## BRIEF
Find the string "binding" in the data, and copy out each line that has it.

## RECORDS FOR THIS EXERCISE
Calculated properties

1. free-standing fluorite (Fm-3m) CeO2(100) slab with 8 cation layers, bare surfaces: r2SCAN+rVV10 (remark: this method missed its lab check) interlayer relaxation between cation layers 1 and 2 relative to the bulk (numbered from the surface, averaged over both faces) 1.2 %, interlayer relaxation between cation layers 2 and 3 relative to the bulk (numbered from the surface, averaged over both faces) 0.3 %, interlayer relaxation between cation layers 3 and 4 relative to the bulk (numbered from the surface, averaged over both faces) 0.1 %, interlayer relaxation between cation layers 4 and 5 relative to the bulk (numbered from the surface, averaged over both faces) 0.0 %
2. gas-phase dissociative electron attachment e⁻ + n-C3F7 → C3F6 + F⁻, parent molecule: heptafluoropropyl radical: r2SCAN-D4//ωB97X-D3(BJ) (remark: not checked against measurements) thermochemical threshold at 0 K -0.57 eV
3. Ti(N(CH3)2)(NH3) on N/Ti-terminated TiN(100): optB88-vdW//rev-vdW-DF2 (remark: the same calculation in rev-vdW-DF2 missed its lab check) formation energy (reference phases: Ti(s), CH4(g), NH3(g), H2(g)) 0.74 eV
4. amorphous In2O3 (a-In2O3), O atom (bonded to 4 In; 2.96 Å from the defect) at interstitial H (charge -1; as a hydroxyl; nearest metals In at 2.7 Å, In at 2.7 Å, In at 2.8 Å, In at 3.0 Å and In at 3.1 Å): r²SCAN (remark: not checked against measurements; a learned potential made the glass; it may ionize in a larger cell; metals trap two of the electrons, and in HSE06 such forms are almost never as stable as charge +1; without the cell's charged background, about 0.2 eV higher per unit of positive charge; with the core hole its sign may differ) initial-state O 1s binding energy relative to the average for oxygen in the defect-free film 0.37 eV, initial-state chemical shift of the O 1s XPS binding energy from the same atom's defect-free value 0.03 eV
5. near-interface Si dangling bond with three Si back-bonds at HfO2/Si(001), 0.7 Å into the Si from interface 2, the lower (001) face of Si against HfO2, total charge +1, reaction: Si-H → bare Si + H in a nearby bond: HISS (remark: one path at one site in one model; a carrier stays in the bands, so the reacting atoms have another charge; the same calculation in HSE06 missed its lab check) forward reaction barrier 2.14 eV
6. RuAl in Pm-3m, free-standing 0.82 nm diameter [100] nanowire, 12 atoms per repeat, as Al6Ru6: r²SCAN (remark: this method missed its lab check on elements' work functions; magnetic here, unlike the bulk, perhaps spuriously) Φ 4.34 eV
7. otherwise H-covered 4H-SiC(000-1) with bilayer steps, band of the umbrella of SiH3 bonded to Si (one mode per cell) at the reacting site after the step SiH4(g) → SiH3* + H* (at an atom of a step's edge and the lower terrace's nearest (bare Si and bare C); with very narrow terraces), computational cell 2.6 nm² in area: rev-vdW-DF2 (remark: the product may have lower forms) harm. freq. 862 cm-1
8. S substitutional at the Pt site of freestanding single-layer 1T-PtS2: rev-vdW-DF2 (remark: not checked against measurements) formation energy when neutral (from α-S and fcc Pt) 2.30 eV, E_f (q = 0, Pt-rich) 2.79 eV, E_f (q = 0, S-rich) 1.30 eV
9. Langmuir–Hinshelwood step Si2H6* + Cl* → SiH3SiH2* + HCl* on the (111) surface of Rh precovered with 6.0 Cl per nm², slab area 1.01 × 10⁻¹⁴ cm² per cell: optB88-vdW//rev-vdW-DF2 (remark: the same calculation in rev-vdW-DF2 missed its lab check on clean surfaces' barriers; it may split as it lands; the path may rise further; only an estimate, as no saddle converged) activation barrier from reactants adsorbed at infinite separation 0.28 eV
10. phosphorus-substituted AlN in the wurtzite structure at an anion-site concentration of 4.17%, no applied stress or strain, Al48P2N46 cell, mono-domain: r2SCAN+rVV10 (remark: this method missed its lab check) piezoelectric strain constant d33 5.2 pm/V, piezoelectric strain constant d31 -2.0 pm/V, piezoelectric strain constant d15 -2.5 pm/V, piezoelectric strain coefficient d33,f of a laterally clamped film, along c 4.07 pm/V
11. dissociative electron attachment to gas-phase RuF3Cl yielding RuF3⁻ + Cl: r2SCAN-D4//ωB97X-D3(BJ) (remark: not checked against measurements; a ground state's spin is unsure) thermochemical threshold at 0 K 0.26 eV
12. amorphous 5:1:6 indium-gallium-zinc oxide, In atom (neighbours O at 2.01, 2.04, 2.22 and 2.51 Å; H at 1.89 Å; nearest metal In at 3.22 Å; 1.89 Å from the defect) at an O vacancy holding one H (charge +1; as H on metal; the missing O was bonded to 2 In and 2 Zn; nearest metals Zn at 2.0 Å, In at 2.2 Å, Zn at 2.2 Å, In at 2.3 Å and Ga at 3.7 Å): HSE06 ΔSCF on r2SCAN geometries (remark: not checked against measurements; a learned potential made the glass; without the cell's charged background, about 0.2 eV higher per unit of positive charge) In 3d core-level binding energy shift relative to the In average in the defect-free film 0.25 eV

## SOLUTION TO THIS EXERCISE
4. amorphous In2O3 (a-In2O3), O atom (bonded to 4 In; 2.96 Å from the defect) at interstitial H (charge -1; as a hydroxyl; nearest metals In at 2.7 Å, In at 2.7 Å, In at 2.8 Å, In at 3.0 Å and In at 3.1 Å): r²SCAN (remark: not checked against measurements; a learned potential made the glass; it may ionize in a larger cell; metals trap two of the electrons, and in HSE06 such forms are almost never as stable as charge +1; without the cell's charged background, about 0.2 eV higher per unit of positive charge; with the core hole its sign may differ) initial-state O 1s binding energy relative to the average for oxygen in the defect-free film 0.37 eV, initial-state chemical shift of the O 1s XPS binding energy from the same atom's defect-free value 0.03 eV
12. amorphous 5:1:6 indium-gallium-zinc oxide, In atom (neighbours O at 2.01, 2.04, 2.22 and 2.51 Å; H at 1.89 Å; nearest metal In at 3.22 Å; 1.89 Å from the defect) at an O vacancy holding one H (charge +1; as H on metal; the missing O was bonded to 2 In and 2 Zn; nearest metals Zn at 2.0 Å, In at 2.2 Å, Zn at 2.2 Å, In at 2.3 Å and Ga at 3.7 Å): HSE06 ΔSCF on r2SCAN geometries (remark: not checked against measurements; a learned potential made the glass; without the cell's charged background, about 0.2 eV higher per unit of positive charge) In 3d core-level binding energy shift relative to the In average in the defect-free film 0.25 eV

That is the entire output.